● **Exercise details**:
Search the listing below for the word "formation" and copy each line where it appears.

━━━━━ Material provided ━━━━━

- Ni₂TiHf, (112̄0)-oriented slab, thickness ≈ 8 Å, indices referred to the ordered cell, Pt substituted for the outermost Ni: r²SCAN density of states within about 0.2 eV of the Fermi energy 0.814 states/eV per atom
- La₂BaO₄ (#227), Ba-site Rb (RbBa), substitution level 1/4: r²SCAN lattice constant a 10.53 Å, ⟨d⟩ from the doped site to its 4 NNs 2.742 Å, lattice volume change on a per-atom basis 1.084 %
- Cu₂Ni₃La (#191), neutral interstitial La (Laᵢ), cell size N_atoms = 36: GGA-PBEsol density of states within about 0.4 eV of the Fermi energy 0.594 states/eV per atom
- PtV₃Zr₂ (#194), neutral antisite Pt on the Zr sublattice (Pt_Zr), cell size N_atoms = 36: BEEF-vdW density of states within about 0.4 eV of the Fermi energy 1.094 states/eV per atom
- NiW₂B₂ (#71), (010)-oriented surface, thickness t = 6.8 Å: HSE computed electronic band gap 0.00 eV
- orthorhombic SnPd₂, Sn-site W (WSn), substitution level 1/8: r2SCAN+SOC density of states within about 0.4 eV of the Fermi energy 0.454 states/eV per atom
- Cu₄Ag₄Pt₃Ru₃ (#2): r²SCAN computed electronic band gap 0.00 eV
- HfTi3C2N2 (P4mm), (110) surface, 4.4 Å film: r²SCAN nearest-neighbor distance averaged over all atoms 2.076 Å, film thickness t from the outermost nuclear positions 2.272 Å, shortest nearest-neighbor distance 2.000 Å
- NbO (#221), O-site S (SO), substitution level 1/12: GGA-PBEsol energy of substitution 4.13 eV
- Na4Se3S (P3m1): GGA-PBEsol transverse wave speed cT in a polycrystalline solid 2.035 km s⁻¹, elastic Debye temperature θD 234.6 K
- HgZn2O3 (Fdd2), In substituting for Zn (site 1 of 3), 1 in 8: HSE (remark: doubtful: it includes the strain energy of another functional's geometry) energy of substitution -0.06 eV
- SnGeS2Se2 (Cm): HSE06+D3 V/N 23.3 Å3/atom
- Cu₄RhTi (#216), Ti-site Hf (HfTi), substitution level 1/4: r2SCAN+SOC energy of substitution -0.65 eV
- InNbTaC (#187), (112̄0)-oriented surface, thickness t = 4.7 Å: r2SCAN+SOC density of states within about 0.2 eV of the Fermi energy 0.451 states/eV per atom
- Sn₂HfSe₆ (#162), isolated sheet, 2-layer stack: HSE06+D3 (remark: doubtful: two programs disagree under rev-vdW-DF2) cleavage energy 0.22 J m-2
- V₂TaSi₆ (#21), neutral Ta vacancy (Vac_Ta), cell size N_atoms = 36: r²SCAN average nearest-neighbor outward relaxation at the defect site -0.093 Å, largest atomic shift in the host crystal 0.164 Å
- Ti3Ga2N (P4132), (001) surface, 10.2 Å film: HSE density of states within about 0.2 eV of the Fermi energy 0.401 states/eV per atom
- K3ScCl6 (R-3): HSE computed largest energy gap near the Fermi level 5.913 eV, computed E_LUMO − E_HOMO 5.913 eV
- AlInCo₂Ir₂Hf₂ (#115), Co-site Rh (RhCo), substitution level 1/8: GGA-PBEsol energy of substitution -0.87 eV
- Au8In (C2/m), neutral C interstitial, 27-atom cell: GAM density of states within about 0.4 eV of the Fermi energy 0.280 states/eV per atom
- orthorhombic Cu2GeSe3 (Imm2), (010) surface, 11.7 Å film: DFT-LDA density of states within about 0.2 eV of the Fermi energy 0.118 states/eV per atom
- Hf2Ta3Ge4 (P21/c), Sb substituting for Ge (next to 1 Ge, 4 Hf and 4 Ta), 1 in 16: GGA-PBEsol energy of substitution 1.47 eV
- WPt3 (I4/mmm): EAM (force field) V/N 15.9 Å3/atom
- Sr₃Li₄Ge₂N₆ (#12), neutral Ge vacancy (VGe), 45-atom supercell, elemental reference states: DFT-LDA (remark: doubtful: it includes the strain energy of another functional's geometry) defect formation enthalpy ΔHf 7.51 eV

━━━━━
━━━━━ Material provided ━━━━━

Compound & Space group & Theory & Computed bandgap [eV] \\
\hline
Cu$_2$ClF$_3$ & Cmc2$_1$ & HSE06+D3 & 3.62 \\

━━━━━
━━━━━ Material provided ━━━━━

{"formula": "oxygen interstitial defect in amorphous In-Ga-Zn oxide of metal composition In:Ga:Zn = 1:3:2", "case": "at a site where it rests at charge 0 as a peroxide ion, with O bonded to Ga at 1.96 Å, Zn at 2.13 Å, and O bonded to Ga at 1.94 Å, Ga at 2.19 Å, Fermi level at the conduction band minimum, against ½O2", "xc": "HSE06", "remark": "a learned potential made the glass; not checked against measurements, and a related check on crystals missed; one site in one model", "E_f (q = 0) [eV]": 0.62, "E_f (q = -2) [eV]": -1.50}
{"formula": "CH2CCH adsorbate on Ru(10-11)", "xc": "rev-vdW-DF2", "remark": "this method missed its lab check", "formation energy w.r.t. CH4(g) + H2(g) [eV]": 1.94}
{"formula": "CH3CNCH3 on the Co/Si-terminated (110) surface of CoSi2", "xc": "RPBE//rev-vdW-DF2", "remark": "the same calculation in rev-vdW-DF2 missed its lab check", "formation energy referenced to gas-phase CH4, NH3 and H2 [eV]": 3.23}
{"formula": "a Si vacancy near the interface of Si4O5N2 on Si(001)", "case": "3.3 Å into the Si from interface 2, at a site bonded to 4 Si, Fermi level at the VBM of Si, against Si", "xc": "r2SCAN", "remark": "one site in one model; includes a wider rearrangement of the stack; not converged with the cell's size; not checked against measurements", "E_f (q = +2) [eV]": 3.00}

━━━━━

● **Solution for this task**:
- Sr₃Li₄Ge₂N₆ (#12), neutral Ge vacancy (VGe), 45-atom supercell, elemental reference states: DFT-LDA (remark: doubtful: it includes the strain energy of another functional's geometry) defect formation enthalpy ΔHf 7.51 eV
{"formula": "CH2CCH adsorbate on Ru(10-11)", "xc": "rev-vdW-DF2", "remark": "this method missed its lab check", "formation energy w.r.t. CH4(g) + H2(g) [eV]": 1.94}
{"formula": "CH3CNCH3 on the Co/Si-terminated (110) surface of CoSi2", "xc": "RPBE//rev-vdW-DF2", "remark": "the same calculation in rev-vdW-DF2 missed its lab check", "formation energy referenced to gas-phase CH4, NH3 and H2 [eV]": 3.23}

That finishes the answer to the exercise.